Return the exact lines from the one containing "Im-3m Fe(110) on" through the final line of the material below, with both ends kept.
--- Dataset content Enclosed Below ---
* RbTaNb2O8 (P1): ML-r²SCAN+rVV10 bulk modulus 109 GPa
* ScCoAl2 (Cmcm), Al and Co on each other's sites, charge: 0: ML-r²SCAN energy to exchange two nearby atoms 1.32 eV
* Sr4Zr7Mn7O32 (R-3), (0001) surface, from the bulk band edges: ML-HSE06 ionization energy 7.06 eV
* indium(001) (I4/mmm)/lithium antimonide (100) (Fm-3m) junction, lattice match 2: ML-r²SCAN+rVV10 (remark: this method failed a lab check) work of separation 0.89 J/m²
* I41/a SrWO4(001) on P21/c TaON(111), fit 2: ML-r²SCAN+rVV10 with HSE06 band edges valence offset (film less substrate) -2.10 eV
* β-Al1.25In0.25Ga0.5O3–β-(Al0.375Ga0.625)2O3 heterointerface (substrate: β-In0.25Ga1.75O3(001)): an ML model of a dielectric-dependent hybrid + SOC (remark: this method failed a lab check) hole barrier from the first layer into the second -0.17 eV
* a-Se-As-Ag (42 at.% As and 9 at.% Ag, balance Se): ML-r²SCAN+rVV10 (remark: a learned potential made the glass) formation energy -0.01 eV/atom
* CaGa2As2 (R-3m): ML-r²SCAN bulk modulus 62 GPa
* amorphous Ge14As27S59: ML-r²SCAN+D3 (remark: a learned potential made the glass) formation energy -0.14 eV/atom
* La2Zr2C3O (C2/m): ML-r²SCAN bulk modulus 149 GPa
* AlFe5Si12Rh2 (Fm-3m), (111) facet: ML-r²SCAN adsorption energy of NH3 by r2SCAN -1.21 eV
* MgCuNi2Pd9Se2 (Fddd): ML-PBEsol shear modulus 43.8 GPa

Formula & Method & Remark & Work of adhesion (limited to the metal's work of cohesion) [J/m^2] \\
\hline
Pt3Sn(111) on V-ended V2AlC(0001) (211 MAX structure) & ML-r2SCAN+rVV10 & this method failed a lab check & 3.33 \\
4H-structured SiC(10−10)/Tl(0001) interface & ML-r2SCAN+rVV10 & this method failed a lab check & 0.90 \\
brookite-structured TiO2(110)/Sb(0001) interface & ML-r2SCAN+rVV10 & this method failed a lab check & 0.341 \\
MoN(10−11)/Nb(110) interface & ML-r2SCAN+rVV10 & this method failed a lab check & 4.66 \\
OsB2(110)/Al3Sc(111) interface & ML-r2SCAN+rVV10 & this method failed a lab check & 3.06 \\
ReB2(10−10)/Ag(001) interface & ML-r2SCAN+rVV10 & this method failed a lab check & 2.58 \\
Ni(111) on YAlO3(001) (orthorhombic perovskite structure) & ML-r2SCAN+rVV10 & this method failed a lab check & 1.67 \\
K(110) on BaWO4(001) (scheelite structure) & ML-r2SCAN+rVV10 & this method failed a lab check & 0.227 \\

LaIF$_2$ [R$\bar{3}$m] / ML-r2SCAN / formation energy from the elements -3.6 eV/atom
Im-3m Fe(110) on P4/mmm BaNb4O6(001), fit 2 / ML-r2SCAN+rVV10 (remark: this method failed a lab check) / W$_{sep}$ 1.9 J/m2
ZnSi$_4$O$_9$ [P$\bar{6}$c2], silicon monovacancy / ML-r2SCAN with HSE06 band edges (remark: further charges may be stable) / donor level (+1/0) above E$_v$ 1.5 eV
KBaF₄ [P2/c] / ML-r2SCAN+U and HSE06 / static ε$_r$ 8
--- End of Enclosed Dataset content ---
- **Solution for this task**:
Im-3m Fe(110) on P4/mmm BaNb4O6(001), fit 2 / ML-r2SCAN+rVV10 (remark: this method failed a lab check) / W$_{sep}$ 1.9 J/m2
ZnSi$_4$O$_9$ [P$\bar{6}$c2], silicon monovacancy / ML-r2SCAN with HSE06 band edges (remark: further charges may be stable) / donor level (+1/0) above E$_v$ 1.5 eV
KBaF₄ [P2/c] / ML-r2SCAN+U and HSE06 / static ε$_r$ 8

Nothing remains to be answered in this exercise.